About this task: Repeat verbatim the lines of the data below, beginning with the line containing "Ru -3.031 3.372 8.182" and continuing to the end.

Collected data entries:
····················
Relaxed structures: Pm-3m TiRu(100) on Pnma PtSi(100)

7 cells of TiRu(100) on 3 of PtSi(100), with [012] along [011]; the film is strained by +1.4% and −3.6% in the plane and +0.6% along its normal. The learned potential PET-MAD placed the film on the substrate, for up to three pairs of terminations. DFT then relaxed up to 6 Å on each side of the interface, with the rest of the substrate held and the rest of the film rigid, and the same atoms of each slab alone.

The strained slab of Pm-3m TiRu(100) alone (28 Ru and 28 Ti atoms), relaxed in r2SCAN+rVV10:
56
Lattice="3.6061 5.9317 0 -7.2123 5.9317 0 0 0 24" pbc="T T F"
Ru -0.906 1.676 6.733
Ru 1.67 3.371 6.733
Ru -2.452 4.218 6.733
Ru 0.124 5.913 6.733
Ru -3.997 6.761 6.733
Ru -1.421 8.455 6.733
Ru -2.967 10.997 6.733
Ti -0.391 3.794 8.016
Ti -4.513 4.642 8.016
Ti 2.185 5.489 8.016
Ti -1.937 6.337 8.016
Ti -6.058 7.184 8.016
Ti 0.639 8.031 8.016
Ti -3.482 8.879 8.016
Ru -0.906 1.676 9.652
Ru 1.67 3.371 9.652
Ru -2.452 4.218 9.652
Ru 0.124 5.913 9.652
Ru -3.997 6.76 9.652
Ru -1.421 8.455 9.652
Ru -2.967 10.997 9.652
Ti -0.391 3.795 11.125
Ti -4.512 4.642 11.125
Ti 2.185 5.489 11.125
Ti -1.936 6.337 11.125
Ti -6.058 7.184 11.125
Ti 0.639 8.031 11.125
Ti -3.482 8.879 11.125
Ru -0.906 1.676 12.691
Ru 1.67 3.371 12.691
Ru -2.452 4.218 12.691
Ru 0.124 5.913 12.691
Ru -3.997 6.76 12.691
Ru -1.421 8.455 12.691
Ru -2.967 10.997 12.691
Ti -0.392 3.796 14.214
Ti -4.514 4.644 14.214
Ti 2.183 5.491 14.214
Ti -1.938 6.339 14.214
Ti -6.059 7.186 14.214
Ti 0.638 8.033 14.214
Ti -3.483 8.881 14.214
Ru -0.908 1.673 15.797
Ru 1.668 3.368 15.797
Ru -2.454 4.215 15.797
Ru 0.122 5.91 15.797
Ru -3.999 6.757 15.797
Ru -1.423 8.452 15.797
Ru -2.969 10.994 15.797
Ti -0.393 3.796 17.246
Ti -4.515 4.644 17.246
Ti 2.183 5.491 17.246
Ti -1.939 6.338 17.246
Ti -6.06 7.186 17.246
Ti 0.637 8.033 17.246
Ti -3.484 8.881 17.246

The interface (30 Pt, 28 Ru, 30 Si and 28 Ti atoms), relaxed in r2SCAN+rVV10:
116
Lattice="3.6061 5.9317 0 -7.2123 5.9317 0 0 0 38.4" pbc="T T F"
Si -6.319 6.442 6.624
Si -2.713 6.442 6.624
Si 0.893 6.442 6.624
Pt -0.911 1.81 7.439
Pt -4.517 7.742 7.439
Pt -0.911 7.742 7.439
Pt -2.712 4.213 7.546
Pt 0.895 4.213 7.546
Pt -2.712 10.145 7.546
Si -4.513 5.472 8.388
Si -0.907 5.472 8.388
Si 2.7 5.472 8.388
Si -2.709 2.467 9.22
Si 0.897 2.468 9.22
Si -2.709 8.399 9.22
Pt -0.907 1.109 10.276
Pt -4.513 7.041 10.276
Pt -0.907 7.041 10.276
Pt -2.712 4.755 10.365
Pt 0.894 4.755 10.365
Pt -2.712 10.687 10.365
Si -0.907 3.408 11.24
Si -4.513 9.34 11.24
Si -0.907 9.34 11.24
Si -6.311 6.422 12.106
Si -2.705 6.422 12.106
Si 0.902 6.422 12.106
Pt -0.901 1.819 13.073
Pt -2.705 4.113 13.13
Pt 0.902 4.113 13.13
Pt -4.508 7.751 13.073
Pt -0.901 7.751 13.073
Pt -2.705 10.044 13.13
Si -4.508 5.441 14.096
Si -0.901 5.441 14.096
Si 2.705 5.441 14.096
Si -2.724 2.502 14.917
Si 0.898 2.485 14.894
Si -2.696 8.432 14.917
Pt -0.9 1.175 15.837
Pt -4.499 7.095 15.825
Pt 0.848 4.785 15.885
Pt -0.901 7.097 15.881
Pt -2.719 10.741 15.929
Pt -2.742 4.787 15.973
Si -0.95 3.449 16.943
Si -4.496 9.403 16.857
Si -0.905 9.388 16.983
Si 0.861 6.413 17.692
Si -6.278 6.472 17.72
Si -2.682 6.365 17.799
Pt 0.893 3.986 18.638
Pt -4.452 7.748 18.584
Pt -0.943 1.761 18.667
Pt -0.917 7.675 18.727
Pt -2.554 10.097 18.757
Pt -2.714 4.143 18.856
Si 2.668 5.381 19.255
Si -0.672 5.354 19.682
Si -4.494 5.69 19.788
Ti -0.834 2.996 21.03
Ti -6.791 6.286 21.096
Ti 0.418 7.378 21.079
Ti -4.064 8.094 21.158
Ti -1.429 9.535 21.162
Ti 1.583 4.585 21.335
Ti -2.478 5.565 21.322
Ru -4.584 5.912 22.636
Ru 1.108 2.52 22.717
Ru -2.98 3.387 22.728
Ru -0.416 5.124 22.711
Ru -1.978 7.634 22.74
Ru -3.517 10.147 22.739
Ru 2.166 6.787 22.765
Ti -0.942 2.966 24.265
Ti 1.627 4.662 24.321
Ti -2.504 5.507 24.306
Ti -6.614 6.357 24.256
Ti 0.086 7.209 24.276
Ti -4.053 8.05 24.279
Ti -1.468 9.742 24.277
Ru 1.11 2.544 25.798
Ru -3.004 3.398 25.794
Ru -0.435 5.09 25.788
Ru -4.556 5.934 25.777
Ru 2.144 6.784 25.805
Ru -1.981 7.628 25.794
Ru -3.519 10.172 25.797
Ti -0.95 2.972 27.371
Ti 1.626 4.666 27.371
Ti -2.495 5.514 27.371
Ti -6.617 6.361 27.371
Ti 0.081 7.209 27.371
Ti -4.041 8.056 27.371
Ti -1.465 9.751 27.371
Ru 1.112 2.547 28.843
Ru -3.009 3.395 28.843
Ru -0.433 5.089 28.843
Ru -4.555 5.937 28.843
Ru 2.143 6.784 28.843
Ru -1.979 7.632 28.843
Ru -3.524 10.174 28.843
Ti -0.95 2.969 30.489
Ti 1.625 4.664 30.489
Ti -2.496 5.511 30.489
Ti -6.617 6.359 30.489
Ti 0.08 7.206 30.489
Ti -4.041 8.053 30.489
Ti -1.466 9.748 30.489
Ru 1.113 2.548 31.743
Ru -3.009 3.395 31.743
Ru -0.433 5.09 31.743
Ru -4.554 5.937 31.743
Ru 2.143 6.785 31.743
Ru -1.978 7.632 31.743
Ru -3.524 10.174 31.743

The strained slab of Pm-3m TiRu(100) alone (28 Ru and 28 Ti atoms), relaxed in r2SCAN+rVV10:
56
Lattice="3.6061 5.9317 0 -7.2123 5.9317 0 0 0 24" pbc="T T F"
Ti -0.969 2.946 6.777
Ti 1.607 4.641 6.777
Ti -2.515 5.489 6.777
Ti -6.636 6.336 6.777
Ti 0.061 7.183 6.777
Ti -4.06 8.031 6.777
Ti -1.484 9.726 6.777
Ru 1.091 2.524 8.182
Ru -3.031 3.372 8.182
Ru -0.455 5.066 8.182
Ru -4.576 5.914 8.182
Ru 2.121 6.761 8.182
Ru -2 7.608 8.182
Ru -3.546 10.15 8.182
Ti -0.97 2.947 9.798
Ti 1.606 4.642 9.798
Ti -2.515 5.489 9.798
Ti -6.637 6.337 9.798
Ti 0.06 7.184 9.798
Ti -4.061 8.032 9.798
Ti -1.485 9.726 9.798
Ru 1.091 2.524 11.293
Ru -3.03 3.371 11.293
Ru -0.454 5.066 11.293
Ru -4.576 5.913 11.293
Ru 2.122 6.76 11.293
Ru -2 7.608 11.293
Ru -3.545 10.15 11.293
Ti -0.97 2.948 12.87
Ti 1.606 4.642 12.87
Ti -2.515 5.49 12.87
Ti -6.636 6.337 12.87
Ti 0.061 7.185 12.87
Ti -4.061 8.032 12.87
Ti -1.485 9.727 12.87
Ru 1.092 2.523 14.342
Ru -3.029 3.37 14.342
Ru -0.453 5.065 14.342
Ru -4.574 5.913 14.342
Ru 2.123 6.76 14.342
Ru -1.999 7.607 14.342
Ru -3.544 10.15 14.342
Ti -0.97 2.945 15.988
Ti 1.605 4.64 15.988
Ti -2.516 5.487 15.988
Ti -6.637 6.335 15.988
Ti 0.06 7.182 15.988
Ti -4.061 8.029 15.988
Ti -1.485 9.724 15.988
Ru 1.093 2.524 17.242
Ru -3.029 3.371 17.242
Ru -0.453 5.066 17.242
Ru -4.574 5.913 17.242
Ru 2.123 6.761 17.242
Ru -1.998 7.608 17.242
Ru -3.544 10.15 17.242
····················
Solution to the problem:
Ru -3.031 3.372 8.182
Ru -0.455 5.066 8.182
Ru -4.576 5.914 8.182
Ru 2.121 6.761 8.182
Ru -2 7.608 8.182
Ru -3.546 10.15 8.182
Ti -0.97 2.947 9.798
Ti 1.606 4.642 9.798
Ti -2.515 5.489 9.798
Ti -6.637 6.337 9.798
Ti 0.06 7.184 9.798
Ti -4.061 8.032 9.798
Ti -1.485 9.726 9.798
Ru 1.091 2.524 11.293
Ru -3.03 3.371 11.293
Ru -0.454 5.066 11.293
Ru -4.576 5.913 11.293
Ru 2.122 6.76 11.293
Ru -2 7.608 11.293
Ru -3.545 10.15 11.293
Ti -0.97 2.948 12.87
Ti 1.606 4.642 12.87
Ti -2.515 5.49 12.87
Ti -6.636 6.337 12.87
Ti 0.061 7.185 12.87
Ti -4.061 8.032 12.87
Ti -1.485 9.727 12.87
Ru 1.092 2.523 14.342
Ru -3.029 3.37 14.342
Ru -0.453 5.065 14.342
Ru -4.574 5.913 14.342
Ru 2.123 6.76 14.342
Ru -1.999 7.607 14.342
Ru -3.544 10.15 14.342
Ti -0.97 2.945 15.988
Ti 1.605 4.64 15.988
Ti -2.516 5.487 15.988
Ti -6.637 6.335 15.988
Ti 0.06 7.182 15.988
Ti -4.061 8.029 15.988
Ti -1.485 9.724 15.988
Ru 1.093 2.524 17.242
Ru -3.029 3.371 17.242
Ru -0.453 5.066 17.242
Ru -4.574 5.913 17.242
Ru 2.123 6.761 17.242
Ru -1.998 7.608 17.242
Ru -3.544 10.15 17.242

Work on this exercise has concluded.